__Task objective__:
What lines in the records below mention "amorphous"? List them all.
——————
SnAs₂O₆ (space group No. 162), temperature: 300 by Boltzmann equation in PET-MAD, on a structure that the potential relaxed and DFT didn't -> share of the lattice thermal conductivity that is tunnelling between modes at 300 K by the Boltzmann equation in a learned potential 11 %, share of the heat-carrying phonons' scattering that is by four-phonon collisions at 300 K by the Boltzmann equation in a learned potential 6 %, free path beyond which half of the heat is carried at 300 K by the Boltzmann equation in a learned potential 4.8 nm
Ga₂PbO₄ (space group No. 40), temperature: 300 by Boltzmann equation in PET-MAD, on a structure that the potential relaxed and DFT didn't -> share of the lattice thermal conductivity that is tunnelling between modes at 300 K by the Boltzmann equation in a learned potential 22 %, share of the heat-carrying phonons' scattering that is by four-phonon collisions at 300 K by the Boltzmann equation in a learned potential 27 %, free path beyond which half of the heat is carried at 300 K by the Boltzmann equation in a learned potential 5.5 nm
ThSmN₂Cl (space group No. 156), temperature: 300 by Boltzmann equation in PET-OMat, on a structure that the potential relaxed and DFT didn't -> share of the lattice thermal conductivity that is tunnelling between modes at 300 K by the Boltzmann equation in a learned potential 1 %, share of the heat-carrying phonons' scattering that is by four-phonon collisions at 300 K by the Boltzmann equation in a learned potential 11 %, free path beyond which half of the heat is carried at 300 K by the Boltzmann equation in a learned potential 27.5 nm
ThK₂P₂ (space group No. 164), temperature: 300 by Boltzmann equation in PET-MAD, on a structure that the potential relaxed and DFT didn't -> share of the lattice thermal conductivity that is tunnelling between modes at 300 K by the Boltzmann equation in a learned potential 2 %, share of the heat-carrying phonons' scattering that is by four-phonon collisions at 300 K by the Boltzmann equation in a learned potential 18 %, free path beyond which half of the heat is carried at 300 K by the Boltzmann equation in a learned potential 40.6 nm
InNaK₂P₂ (space group No. 72), temperature: 300 by Boltzmann equation in PET-MAD, on a structure that the potential relaxed and DFT didn't -> share of the lattice thermal conductivity that is tunnelling between modes at 300 K by the Boltzmann equation in a learned potential 7 %, share of the heat-carrying phonons' scattering that is by four-phonon collisions at 300 K by the Boltzmann equation in a learned potential 10 %, free path beyond which half of the heat is carried at 300 K by the Boltzmann equation in a learned potential 19.4 nm
UCs₂O₄ (space group No. 139), temperature: 300 by Boltzmann equation in PET-OMat, on a structure that the potential relaxed and DFT didn't -> share of the lattice thermal conductivity that is tunnelling between modes at 300 K by the Boltzmann equation in a learned potential 5 %, share of the heat-carrying phonons' scattering that is by four-phonon collisions at 300 K by the Boltzmann equation in a learned potential 11 %, free path beyond which half of the heat is carried at 300 K by the Boltzmann equation in a learned potential 12.8 nm
marcasite-type OsP₂ (space group No. 58), temperature: 300, grain: 50 by Boltzmann equation in PET-MAD, on a structure that the potential relaxed and DFT didn't -> share of the lattice thermal conductivity that is tunnelling between modes at 300 K by the Boltzmann equation in a learned potential 0.0 %, share of the heat-carrying phonons' scattering that is by four-phonon collisions at 300 K by the Boltzmann equation in a learned potential 2 %, free path beyond which half of the heat is carried at 300 K by the Boltzmann equation in a learned potential 174.9 nm, mean lattice thermal conductivity in grains of 50 nm at 300 K by the Boltzmann equation in a learned potential 11.85 W/(m K)
MgAgNaTe₂ (space group No. 156), temperature: 300 by Boltzmann equation in PET-MAD, on a structure that the potential relaxed and DFT didn't -> share of the lattice thermal conductivity that is tunnelling between modes at 300 K by the Boltzmann equation in a learned potential 7 %, share of the heat-carrying phonons' scattering that is by four-phonon collisions at 300 K by the Boltzmann equation in a learned potential 17 %, free path beyond which half of the heat is carried at 300 K by the Boltzmann equation in a learned potential 8.9 nm
HfSrNa₂O₄ (space group No. 13), temperature: 300 by Boltzmann equation in PET-MAD, on a structure that the potential relaxed and DFT didn't -> share of the lattice thermal conductivity that is tunnelling between modes at 300 K by the Boltzmann equation in a learned potential 9 %, share of the heat-carrying phonons' scattering that is by four-phonon collisions at 300 K by the Boltzmann equation in a learned potential 11 %, free path beyond which half of the heat is carried at 300 K by the Boltzmann equation in a learned potential 21.3 nm
YBO₃ (space group No. 15), temperature: 300 by Boltzmann equation in PET-MAD, on a structure that the potential relaxed and DFT didn't -> share of the lattice thermal conductivity that is tunnelling between modes at 300 K by the Boltzmann equation in a learned potential 7 %, share of the heat-carrying phonons' scattering that is by four-phonon collisions at 300 K by the Boltzmann equation in a learned potential 4 %, free path beyond which half of the heat is carried at 300 K by the Boltzmann equation in a learned potential 49.7 nm
SrBa₂GeO (space group No. 62), temperature: 300 by Boltzmann equation in PET-MAD, on a structure that the potential relaxed and DFT didn't -> share of the lattice thermal conductivity that is tunnelling between modes at 300 K by the Boltzmann equation in a learned potential 19 %, share of the heat-carrying phonons' scattering that is by four-phonon collisions at 300 K by the Boltzmann equation in a learned potential 8 %, free path beyond which half of the heat is carried at 300 K by the Boltzmann equation in a learned potential 10.4 nm
ZnYLiN₂ (space group No. 156), temperature: 300 by Boltzmann equation in PET-MAD, on a structure that the potential relaxed and DFT didn't -> share of the lattice thermal conductivity that is tunnelling between modes at 300 K by the Boltzmann equation in a learned potential 2 %, share of the heat-carrying phonons' scattering that is by four-phonon collisions at 300 K by the Boltzmann equation in a learned potential 7 %, free path beyond which half of the heat is carried at 300 K by the Boltzmann equation in a learned potential 42.4 nm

Calculated properties

Formula; Case; Method; Remark; Thermodynamic threshold (T = 0 K) [eV]
gas-phase dissociative electron attachment e⁻ + norbornadiene → C7H7 (SMILES C1=CC2C=C[C]1C2) + H⁻; parent molecule: bicyclo[2.2.1]hepta-2,5-diene; ωB97M-V//ωB97X-D3(BJ); not checked against measurements; 3.90
gas-phase As(SH)2⁺ production via e⁻ + As(SH)3 → As(SH)2⁺ + SH + 2e⁻; -; B2GP-PLYP-D3(BJ)//ωB97X-D3(BJ); not checked against measurements; 9.79
gas-phase dissociative ionization e⁻ + IrCp(cod) → Ir(cod) + Cp⁺ + 2 e⁻; cod: 1,5-cyclooctadiene; B2GP-PLYP-D3(BJ)//ωB97X-D3(BJ); not checked against measurements; 13.40
CrI⁺ + I + 2e⁻ channel in electron ionization of gaseous CrI2; -; r2SCAN-D4//ωB97X-D3(BJ); "not checked against measurements; includes a large, rough spin-orbit shift"; 10.43
the gas-phase dissociative ionization e⁻ + AsH(OH) → AsH⁺ + OH + 2 e⁻; -; B2GP-PLYP-D3(BJ)//ωB97X-D3(BJ); not checked against measurements; 12.73
electron-induced loss of a singly charged chlorine cation from gas-phase PCl3 leaving neutral PCl2 and 2 free electrons; -; B2GP-PLYP-D3(BJ)//ωB97X-D3(BJ); not checked against measurements; 16.07
NO⁻ + Co DEA channel of gaseous Co(NO); -; PBE0-D3(BJ)//ωB97X-D3(BJ); "not checked against measurements; the double hybrid and the other functionals disagree; a ground state's spin is unsure; lacks the spin-orbit correction"; 1.11
gas-phase dissociative electron attachment e⁻ + Si(OH)3(OEt) → Si(OH)3⁻ + OEt; -; B2GP-PLYP-D3(BJ)//ωB97X-D3(BJ); "not checked against measurements; a structure keeps a stray imaginary mode"; 4.04
gas-phase dissociative ionization e⁻ + WCp → W⁺ + Cp + 2 e⁻; -; CCSD(T)//ωB97X-D3(BJ); "not checked against measurements; a large triples correction; a ground state's spin is unsure; a structure keeps a stray imaginary mode"; 11.07
OH⁺ + ZrF(OH)2 + 2e⁻ fragmentation channel of gas-phase ZrF(OH)3 under electron impact; -; PBE0-D3(BJ)//ωB97X-D3(BJ); not checked against measurements; 18.23
SiClBr2⁺ + Br + 2e⁻ channel in electron ionization of gaseous SiClBr3; -; r2SCAN-D4//ωB97X-D3(BJ); not checked against measurements; 11.49
the gas-phase ion-pair formation e⁻ + MeCpH → MeCp⁺ + H⁻ + e⁻; parent molecule: 1-methylcyclopentadiene; CCSD(T)//ωB97X-D3(BJ); "not checked against measurements; a ground state's spin is unsure"; 10.81
gas-phase ion-pair formation e⁻ + ZnCl(Me-amd) → ZnCl⁻ + Me-amd⁺ (rearranged) + e⁻; Me-amd: N,N'-dimethylacetamidinato; PBE0-D3(BJ)//ωB97X-D3(BJ); not checked against measurements; 9.70
the gas-phase dissociative electron attachment e⁻ + RuCl2 → RuCl⁻ + Cl; -; PBE0-D3(BJ)//ωB97X-D3(BJ); not checked against measurements; 2.67
gas-phase ion-pair formation e⁻ + GaH2(OSiMe3) → GaH2⁺ + OSiMe3⁻ + e⁻; -; r2SCAN-D4//ωB97X-D3(BJ); not checked against measurements; 8.94
reaction SiF3Br(g) + e⁻ → SiF2Br(g) + F⁻(g); -; r2SCAN-D4//ωB97X-D3(BJ); not checked against measurements; 3.36
the gas-phase dissociative electron attachment e⁻ + AcOH → CH3CO⁻ + OH; parent molecule: acetic acid; CCSD(T)//ωB97X-D3(BJ); not checked against measurements; 4.20
reaction ZnCl(O2CH)(g) + e⁻ → Zn(O2CH)(g) + Cl⁻(g); -; CCSD(T)//ωB97X-D3(BJ); not checked against measurements; 0.96
electron-induced loss of a singly charged sulfur cation from gas-phase WSCl4 leaving neutral WCl4 and 2 free electrons; -; r2SCAN-D4//ωB97X-D3(BJ); not checked against measurements; 14.64
gas-phase Co(PF3)2⁺ production via e⁻ + Co(PF3)3 → Co(PF3)2⁺ + PF3 + 2e⁻; -; B2GP-PLYP-D3(BJ)//ωB97X-D3(BJ); "not checked against measurements; spin-contaminated"; 8.70
CF3⁺ + MoCl5 + 2e⁻ fragmentation channel of gas-phase Mo(CF3)Cl5 under electron impact; -; ωB97M-V//ωB97X-D3(BJ); not checked against measurements; 9.19
the gas-phase dissociative electron attachment e⁻ + SiCl2(OEt) → SiCl2⁻ + OEt; -; r2SCAN-D4//ωB97X-D3(BJ); "not checked against measurements; a structure keeps a stray imaginary mode"; 1.76
the gas-phase dissociative electron attachment e⁻ + MoCpMe → MoCp⁻ + CH3; -; ωB97M-V//ωB97X-D3(BJ); not checked against measurements; 2.09
the gas-phase dissociative ionization e⁻ + SiHFBr2 → SiHFBr⁺ + Br + 2 e⁻; -; ωB97M-V//ωB97X-D3(BJ); not checked against measurements; 11.86
the gas-phase dissociative electron attachment e⁻ + Mo(NtBu)(NH2) → Mo(NtBu) + NH2⁻; -; r2SCAN-D4//ωB97X-D3(BJ); "not checked against measurements; a ground state's spin is unsure"; 3.76
gas-phase SiH3⁺ production via e⁻ + SiH3(OH) → SiH3⁺ + OH + 2e⁻; -; B2GP-PLYP-D3(BJ)//ωB97X-D3(BJ); not checked against measurements; 13.22
the gas-phase dissociative ionization e⁻ + BCl2(NEtMe) → BCl2 + NEtMe⁺ (rearranged) + 2 e⁻; -; ωB97M-V//ωB97X-D3(BJ); not checked against measurements; 10.59
gas-phase ion-pair formation e⁻ + ZrCl4(PMe3) → ZrCl4⁻ + PMe3⁺ + e⁻; -; ωB97M-V//ωB97X-D3(BJ); not checked against measurements; 7.12
the gas-phase ion-pair formation e⁻ + YCl2(NCO) → YCl(NCO)⁺ + Cl⁻ + e⁻; -; r2SCAN-D4//ωB97X-D3(BJ); not checked against measurements; 8.13
gas-phase ion-pair formation e⁻ + MeNH2 → CH3⁺ + NH2⁻ + e⁻; parent molecule: methylamine; r2SCAN-D4//ωB97X-D3(BJ); not checked against measurements; 12.85
gas-phase dissociative ionization e⁻ + Ta(NtBu)(NEt2) → Ta(NtBu)⁺ + NEt2 + 2 e⁻; -; r2SCAN-D4//ωB97X-D3(BJ); "not checked against measurements; a ground state's spin is unsure"; 10.38
gas-phase dissociative electron attachment e⁻ + SnMe3(SiH3) → SnMe2(SiH3) + CH3⁻; -; ωB97M-V//ωB97X-D3(BJ); not checked against measurements; 2.85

DFT results

formula, space group, case, theory, remark, result
V_O in a-In-Ga-Zn-O (In:Ga:Zn = 4:1:1), -, "174-atom sample no. 2, Fermi level at the conduction band minimum, against ½O2", HISS, a learned potential made the glass; not checked against measurements; corrected for the glass's own relaxation, "E_form (q = +2, most stable site) 2.96 eV"
amorphous InZnO_x (In/Zn = 1/5), -, "O atom (bonded to 1 In and 3 Zn; to 4 Zn without the defect; 3.87 Å from the defect) at interstitial H (charge -1; as a hydroxyl; nearest metals In at 2.3 Å, Zn at 2.4 Å, Zn at 2.5 Å, Zn at 2.5 Å and Zn at 2.6 Å)", r2SCAN meta-GGA, "such values missed their lab check; a learned potential made the glass; metals trap two of the electrons, and in HSE06 such forms are almost never as stable as charge +1", ¹⁷O quadrupole coupling C_Q (eQV_zz/h) -1.82 MHz; EFG asymmetry parameter η 0.81
pristine Ru(0001), -, "surface Ru atom (bonded to 9 Ru, and to W of the adsorbate; 0.1 Å above the adsorbate-free surface's top heavy atom) beside the adsorbed product of the step WCl5 → WCl4* + Cl*, coverage 0.99 per nm²", r2SCAN ΔSCF on r2SCAN+rVV10 geometries, "its lab check passed, but had no case like this; the product may have lower forms", "Fermi-referenced Ru 3d5/2 XPS binding energy calibrated to a single measured peak 279.84 eV; Ru 3d5/2 chemical shift referenced to the substrate's own Ru 3d5/2 line -0.16 eV; Ru 3d5/2 core-level shift excluding final-state screening, relative to the same line of the substrate -0.20 eV; final-state term of ΔEB(Ru 3d5/2) relative to the substrate peak 0.04 eV"
amorphous InGaZnO4 quenched at 270 K/ps, -, "O atom (bonded to 2 In, 1 Ga and 1 Zn at 1.92 to 2.37 Å), defect-free, quenched sample 8", LAK on r2SCAN geometries, "such values missed their lab check; a learned potential made the glass; the sign means little, as η is near 1", ¹⁷O quadrupole coupling C_Q (eQV_zz/h) 2.31 MHz
cubic BAs, F-43m, "Al on B's site, neutral", PBEsol (partly with r2SCAN force constants) + T-matrix, not checked against measurements, frequency of resonant phonon scattering 3.8 THz
gas-phase ion-pair formation e⁻ + Si(nBu)F3 → SiF3⁻ + nBu⁺ (rearranged) + e⁻, -, -, PBE0-D3(BJ)//ωB97X-D3(BJ), not checked against measurements, "Eth (thermochemical, 0 K) 8.80 eV"
(CH3)2CHNHCH(CH2)CH3⁻ + H dissociation channel of electron attachment to an isolated HNiPr2 molecule, -, parent molecule: diisopropylamine, CCSD(T)//ωB97X-D3(BJ), not checked against measurements, "Eth (thermochemical, 0 K) 3.90 eV"
osmium (Os), "P6_3/mmc, hexagonal", "free-standing (11-20) slab, 1.1 nm thick,, 8 atomic layers", RPBE on rescaled r2SCAN geometries, not checked against measurements; the relaxation wasn't fully converged, energy per atom relative to the bulk crystal at 0 K 0.629 eV per atom; effective surface energy γ_eff at 0 K (excess energy per nominal area) 3.87 J/m²
non-crystalline AlN, -, "reaction Al-N + NH3 → Al-NH2 + H-N of one molecule with one Al-N bond, at one 2.06 Å bond picked for a low transition state, with the attacked Al bonded to 5 N, and the leaving N to 4 Al at angles of 99°, 116° and 137° to the bond", r2SCAN on r2SCAN+rVV10 geometries, "barely checked against measurements; a learned potential made the glass; other bonds change too; probably about 0.2 eV too low, to judge by coupled cluster on molecules; the search is unsure in glasses with a metal; includes the molecule's move from another atom, where it may react more easily; next to no barrier is left with zero-point energy", barrier height from the molecule's lowest-energy configuration adjacent to the bond 0.04 eV
Rh2Si (012), "Pnma, orthorhombic", "outer planes as cut: Si/Rh/Rh/Rh2 at depths of 0.0/0.2/0.3/0.9 Å, axes: 5.5 × 3.9 × 7.4 Å", rev-vdW-DF2, not checked against measurements, surface energy per unit area 2.4 J/m²
nickel monoaluminide (NiAl), "Pm-3m, cubic", "[001]-oriented step edge on the (110) face, unreconstructed, one layer high, from the vicinal (210) surface with terraces 6.1 Å wide, lowest-energy edge termination in PBEsol at midway chemical potentials, whose least coordinated atom is Al with 8 neighbours, with 0.5 more Al atoms per period than the crystal and its terraces would have, for the Al atom with 11 neighbours within 2.98 Å", DFT (PBEsol), -, "displacement u⊥ from the bulk lattice site (normal to the vicinal plane, positive outwards) 0.10 Å; average bond length change relative to bulk 0.7 %"
dissociative attachment process e + BrNO → O⁻ + NBr in the gas phase, -, -, PBE0-D3(BJ)//ωB97X-D3(BJ), not checked against measurements, "Eth (thermochemical, 0 K) 4.02 eV"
——————
__Solution__:
amorphous InZnO_x (In/Zn = 1/5), -, "O atom (bonded to 1 In and 3 Zn; to 4 Zn without the defect; 3.87 Å from the defect) at interstitial H (charge -1; as a hydroxyl; nearest metals In at 2.3 Å, Zn at 2.4 Å, Zn at 2.5 Å, Zn at 2.5 Å and Zn at 2.6 Å)", r2SCAN meta-GGA, "such values missed their lab check; a learned potential made the glass; metals trap two of the electrons, and in HSE06 such forms are almost never as stable as charge +1", ¹⁷O quadrupole coupling C_Q (eQV_zz/h) -1.82 MHz; EFG asymmetry parameter η 0.81
amorphous InGaZnO4 quenched at 270 K/ps, -, "O atom (bonded to 2 In, 1 Ga and 1 Zn at 1.92 to 2.37 Å), defect-free, quenched sample 8", LAK on r2SCAN geometries, "such values missed their lab check; a learned potential made the glass; the sign means little, as η is near 1", ¹⁷O quadrupole coupling C_Q (eQV_zz/h) 2.31 MHz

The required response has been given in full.